* **EXERCISE**
Would you please retype, exactly, the lines of the listing below between the line with "InPb2S6Ta, 1.30, 0.70, 23, 56, 373" and the line with "Al5Ni2O12, 2.23, 7.8, 9.3, 284, 819", inclusive?

══════════════════════════════

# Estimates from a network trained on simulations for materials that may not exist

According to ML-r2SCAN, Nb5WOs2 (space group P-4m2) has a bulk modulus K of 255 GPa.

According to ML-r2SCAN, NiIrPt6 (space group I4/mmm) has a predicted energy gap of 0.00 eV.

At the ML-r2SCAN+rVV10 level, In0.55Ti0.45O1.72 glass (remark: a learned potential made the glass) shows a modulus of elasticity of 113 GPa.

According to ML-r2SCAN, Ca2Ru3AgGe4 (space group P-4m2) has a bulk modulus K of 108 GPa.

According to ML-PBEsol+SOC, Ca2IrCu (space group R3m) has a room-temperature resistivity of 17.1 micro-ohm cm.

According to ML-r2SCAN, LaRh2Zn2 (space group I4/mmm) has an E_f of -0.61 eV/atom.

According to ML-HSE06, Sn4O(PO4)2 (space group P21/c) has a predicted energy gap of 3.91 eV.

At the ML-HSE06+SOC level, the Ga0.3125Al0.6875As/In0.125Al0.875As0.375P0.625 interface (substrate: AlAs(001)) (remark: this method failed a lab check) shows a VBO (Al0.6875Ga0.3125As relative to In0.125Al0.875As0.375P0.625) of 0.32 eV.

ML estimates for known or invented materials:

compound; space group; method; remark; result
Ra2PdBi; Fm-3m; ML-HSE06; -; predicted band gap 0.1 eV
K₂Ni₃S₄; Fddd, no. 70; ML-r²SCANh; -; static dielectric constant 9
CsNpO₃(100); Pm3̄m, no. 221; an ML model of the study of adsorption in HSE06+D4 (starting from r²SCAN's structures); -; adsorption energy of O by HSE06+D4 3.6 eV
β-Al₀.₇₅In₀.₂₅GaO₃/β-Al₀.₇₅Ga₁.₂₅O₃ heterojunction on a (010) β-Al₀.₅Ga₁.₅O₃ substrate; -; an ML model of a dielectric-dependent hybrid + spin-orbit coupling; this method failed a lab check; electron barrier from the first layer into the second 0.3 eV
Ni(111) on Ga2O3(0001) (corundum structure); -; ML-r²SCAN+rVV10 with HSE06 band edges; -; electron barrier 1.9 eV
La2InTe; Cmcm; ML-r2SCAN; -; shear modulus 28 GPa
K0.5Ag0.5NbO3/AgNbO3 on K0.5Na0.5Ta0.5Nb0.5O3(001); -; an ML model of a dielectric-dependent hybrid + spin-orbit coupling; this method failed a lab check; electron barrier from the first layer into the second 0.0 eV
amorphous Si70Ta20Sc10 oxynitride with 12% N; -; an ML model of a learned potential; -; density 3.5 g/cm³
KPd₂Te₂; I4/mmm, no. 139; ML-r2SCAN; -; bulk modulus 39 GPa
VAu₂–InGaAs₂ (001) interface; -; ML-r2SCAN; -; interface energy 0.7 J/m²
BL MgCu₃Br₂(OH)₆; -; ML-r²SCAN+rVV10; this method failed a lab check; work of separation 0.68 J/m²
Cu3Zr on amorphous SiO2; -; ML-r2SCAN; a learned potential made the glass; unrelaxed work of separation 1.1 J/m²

══════════════════════════════

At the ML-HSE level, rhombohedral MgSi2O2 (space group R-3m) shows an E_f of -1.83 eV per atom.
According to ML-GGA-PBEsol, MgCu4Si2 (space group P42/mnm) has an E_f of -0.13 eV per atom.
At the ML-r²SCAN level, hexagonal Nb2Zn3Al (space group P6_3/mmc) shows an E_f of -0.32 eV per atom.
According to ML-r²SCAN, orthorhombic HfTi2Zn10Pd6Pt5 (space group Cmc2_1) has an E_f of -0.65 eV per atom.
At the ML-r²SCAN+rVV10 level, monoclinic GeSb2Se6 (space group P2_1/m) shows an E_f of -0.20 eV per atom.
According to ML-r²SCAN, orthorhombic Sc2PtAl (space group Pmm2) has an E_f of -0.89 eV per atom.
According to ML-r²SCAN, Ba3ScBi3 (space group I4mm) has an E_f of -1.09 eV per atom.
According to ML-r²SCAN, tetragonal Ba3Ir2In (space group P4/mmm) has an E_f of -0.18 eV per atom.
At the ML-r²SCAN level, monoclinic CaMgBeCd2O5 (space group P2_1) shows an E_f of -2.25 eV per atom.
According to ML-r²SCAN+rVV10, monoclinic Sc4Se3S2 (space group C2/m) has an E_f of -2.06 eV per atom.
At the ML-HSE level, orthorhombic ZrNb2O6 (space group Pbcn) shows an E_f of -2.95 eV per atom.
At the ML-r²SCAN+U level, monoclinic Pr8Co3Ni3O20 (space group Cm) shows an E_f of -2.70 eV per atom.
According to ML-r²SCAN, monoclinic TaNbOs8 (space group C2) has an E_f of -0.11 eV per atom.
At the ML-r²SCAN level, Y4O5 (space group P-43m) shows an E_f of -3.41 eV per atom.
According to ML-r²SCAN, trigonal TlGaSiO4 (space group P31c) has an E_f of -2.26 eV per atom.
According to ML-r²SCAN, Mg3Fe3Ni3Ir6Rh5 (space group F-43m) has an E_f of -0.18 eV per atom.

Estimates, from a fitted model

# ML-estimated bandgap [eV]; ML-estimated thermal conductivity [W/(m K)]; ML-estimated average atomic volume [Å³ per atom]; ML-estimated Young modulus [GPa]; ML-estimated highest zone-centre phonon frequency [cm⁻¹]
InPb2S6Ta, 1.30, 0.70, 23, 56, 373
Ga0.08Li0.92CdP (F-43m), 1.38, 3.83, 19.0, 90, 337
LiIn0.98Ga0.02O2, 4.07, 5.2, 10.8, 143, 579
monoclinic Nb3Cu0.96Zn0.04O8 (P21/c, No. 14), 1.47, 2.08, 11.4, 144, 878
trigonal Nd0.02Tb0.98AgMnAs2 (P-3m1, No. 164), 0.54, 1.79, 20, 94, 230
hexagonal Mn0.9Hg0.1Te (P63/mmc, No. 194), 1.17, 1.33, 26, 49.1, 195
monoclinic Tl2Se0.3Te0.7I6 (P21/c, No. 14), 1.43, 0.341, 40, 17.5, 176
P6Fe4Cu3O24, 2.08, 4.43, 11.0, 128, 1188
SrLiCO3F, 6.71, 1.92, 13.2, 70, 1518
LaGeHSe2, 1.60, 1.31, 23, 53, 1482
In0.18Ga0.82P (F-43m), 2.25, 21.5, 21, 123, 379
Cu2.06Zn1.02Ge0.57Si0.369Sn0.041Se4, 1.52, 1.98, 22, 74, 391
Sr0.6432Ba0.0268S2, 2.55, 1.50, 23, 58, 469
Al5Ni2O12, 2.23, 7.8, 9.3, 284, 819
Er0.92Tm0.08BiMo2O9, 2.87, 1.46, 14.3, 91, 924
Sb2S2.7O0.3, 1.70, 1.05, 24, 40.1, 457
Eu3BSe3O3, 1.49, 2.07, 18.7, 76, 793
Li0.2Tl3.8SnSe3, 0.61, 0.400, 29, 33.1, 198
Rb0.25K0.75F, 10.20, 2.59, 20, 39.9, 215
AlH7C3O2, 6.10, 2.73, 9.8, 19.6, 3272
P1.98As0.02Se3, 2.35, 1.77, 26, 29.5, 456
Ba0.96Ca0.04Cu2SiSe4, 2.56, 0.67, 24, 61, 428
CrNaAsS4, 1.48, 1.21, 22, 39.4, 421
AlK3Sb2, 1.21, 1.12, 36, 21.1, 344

══════════════════════════════

* **ANSWER BOX**
InPb2S6Ta, 1.30, 0.70, 23, 56, 373
Ga0.08Li0.92CdP (F-43m), 1.38, 3.83, 19.0, 90, 337
LiIn0.98Ga0.02O2, 4.07, 5.2, 10.8, 143, 579
monoclinic Nb3Cu0.96Zn0.04O8 (P21/c, No. 14), 1.47, 2.08, 11.4, 144, 878
trigonal Nd0.02Tb0.98AgMnAs2 (P-3m1, No. 164), 0.54, 1.79, 20, 94, 230
hexagonal Mn0.9Hg0.1Te (P63/mmc, No. 194), 1.17, 1.33, 26, 49.1, 195
monoclinic Tl2Se0.3Te0.7I6 (P21/c, No. 14), 1.43, 0.341, 40, 17.5, 176
P6Fe4Cu3O24, 2.08, 4.43, 11.0, 128, 1188
SrLiCO3F, 6.71, 1.92, 13.2, 70, 1518
LaGeHSe2, 1.60, 1.31, 23, 53, 1482
In0.18Ga0.82P (F-43m), 2.25, 21.5, 21, 123, 379
Cu2.06Zn1.02Ge0.57Si0.369Sn0.041Se4, 1.52, 1.98, 22, 74, 391
Sr0.6432Ba0.0268S2, 2.55, 1.50, 23, 58, 469
Al5Ni2O12, 2.23, 7.8, 9.3, 284, 819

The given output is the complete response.